■ **TASK**
Print every line of the records below exactly as it reads.

#### DATASET EXTRACT ####

Calculated properties

compound & space group & system & theory & remark & result \\
\hline
freestanding ZrO₂ membrane with (011) faces and 8 cation layers, derived from the polar oIII polymorph (Pca2_1) & - & polar axis along c, 5 H₂O adsorbed on each surface per 38 Å² cell & PBEsol on r²SCAN+rVV10 geometries & not checked against measurements; some molecules are loosely bound and turn easily; sensitive to the arrangement of H & difference in vacuum energy level, positively poled face minus negatively poled face -1.89 eV \\
decomposition of surface-bound CH₃CNHCH₃ to surface-bound CH₃CNHCH₂ and hydrogen adatom on Ru(101̄5) & - & - & r²SCAN+rVV10//rev-vdW-DF2 & not checked against measurements & ΔEr (each adsorbed species calculated separately) -0.39 eV \\
reaction TiCl₃(OSiH₃)(g) + e⁻ → TiCl₂(OSiH₃)⁺(g) + Cl⁻(g) + e⁻ & - & - & r²SCAN-D4//ωB97X-D3(BJ) & not checked against measurements & minimum energy thermochemically required for the reaction at 0 K 8.72 eV \\
nitrogen-on-oxygen substitutional defect in amorphous indium-gallium-zinc oxide (In:Ga:Zn molar ratio of 4:1:1) & - & O site originally coordinated by three In at 2.11, 2.11 and 2.11 Å, Fermi level at the CBM, relative to ½N₂ and ½O₂ & r2SCAN & a learned potential made the glass; not checked against measurements, and a related check on crystals missed; one site in one model; may include the glass's own relaxation & formation energy of the defect in the +1 charge state 5.94 eV; formation energy of the defect in the -1 charge state 4.23 eV \\
gaseous TiOI⁻ & - & anion of: iodooxotitanium & ωB97M-V//ωB97X-D3(BJ) & - & ground state multiplicity M 3 \\
AlRe₂ & I4/mmm & vacant Re site & PBEsol + transition-state theory with an assumed prefactor & the same calculation in r2SCAN missed its lab check on diffusion in compounds; the path's top is no true saddle, so the barrier is a little low & log10 D_defect (cm²/s) at 300 °C, in-plane (⊥ c) -19.8 \\
HgBa & Pm3̄m & cell and coordinates from the r²SCAN meta-GGA & HSE06 & - & average Fermi velocity 8.11 ×10⁵ m/s \\
Cl/Si₀.₅Ge₀.₅(100)-(2×1) (two Cl per dimer, one on each atom) & - & reaction Cl* + AsH3 → AsH2* + HCl, 10 Pa gas pressure, 1.22 nm² cell & transition-state theory on optB88-vdW//r²SCAN+rVV10 & r2SCAN+rVV10 missed its lab check on sticking probabilities; one random arrangement of the alloy & log10(r_net / s⁻¹) per site at 150 °C, competing reactions neglected -9.4; log10(r_net / s⁻¹) per site at 250 °C, competing reactions neglected -7.4; log10(r_net / s⁻¹) per site at 350 °C, competing reactions neglected -6.0; log10(r_net / s⁻¹) per site at 450 °C, competing reactions neglected -4.9 \\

####

■ **EXERCISE RESPONSE**
Calculated properties

compound & space group & system & theory & remark & result \\
\hline
freestanding ZrO₂ membrane with (011) faces and 8 cation layers, derived from the polar oIII polymorph (Pca2_1) & - & polar axis along c, 5 H₂O adsorbed on each surface per 38 Å² cell & PBEsol on r²SCAN+rVV10 geometries & not checked against measurements; some molecules are loosely bound and turn easily; sensitive to the arrangement of H & difference in vacuum energy level, positively poled face minus negatively poled face -1.89 eV \\
decomposition of surface-bound CH₃CNHCH₃ to surface-bound CH₃CNHCH₂ and hydrogen adatom on Ru(101̄5) & - & - & r²SCAN+rVV10//rev-vdW-DF2 & not checked against measurements & ΔEr (each adsorbed species calculated separately) -0.39 eV \\
reaction TiCl₃(OSiH₃)(g) + e⁻ → TiCl₂(OSiH₃)⁺(g) + Cl⁻(g) + e⁻ & - & - & r²SCAN-D4//ωB97X-D3(BJ) & not checked against measurements & minimum energy thermochemically required for the reaction at 0 K 8.72 eV \\
nitrogen-on-oxygen substitutional defect in amorphous indium-gallium-zinc oxide (In:Ga:Zn molar ratio of 4:1:1) & - & O site originally coordinated by three In at 2.11, 2.11 and 2.11 Å, Fermi level at the CBM, relative to ½N₂ and ½O₂ & r2SCAN & a learned potential made the glass; not checked against measurements, and a related check on crystals missed; one site in one model; may include the glass's own relaxation & formation energy of the defect in the +1 charge state 5.94 eV; formation energy of the defect in the -1 charge state 4.23 eV \\
gaseous TiOI⁻ & - & anion of: iodooxotitanium & ωB97M-V//ωB97X-D3(BJ) & - & ground state multiplicity M 3 \\
AlRe₂ & I4/mmm & vacant Re site & PBEsol + transition-state theory with an assumed prefactor & the same calculation in r2SCAN missed its lab check on diffusion in compounds; the path's top is no true saddle, so the barrier is a little low & log10 D_defect (cm²/s) at 300 °C, in-plane (⊥ c) -19.8 \\
HgBa & Pm3̄m & cell and coordinates from the r²SCAN meta-GGA & HSE06 & - & average Fermi velocity 8.11 ×10⁵ m/s \\
Cl/Si₀.₅Ge₀.₅(100)-(2×1) (two Cl per dimer, one on each atom) & - & reaction Cl* + AsH3 → AsH2* + HCl, 10 Pa gas pressure, 1.22 nm² cell & transition-state theory on optB88-vdW//r²SCAN+rVV10 & r2SCAN+rVV10 missed its lab check on sticking probabilities; one random arrangement of the alloy & log10(r_net / s⁻¹) per site at 150 °C, competing reactions neglected -9.4; log10(r_net / s⁻¹) per site at 250 °C, competing reactions neglected -7.4; log10(r_net / s⁻¹) per site at 350 °C, competing reactions neglected -6.0; log10(r_net / s⁻¹) per site at 450 °C, competing reactions neglected -4.9 \\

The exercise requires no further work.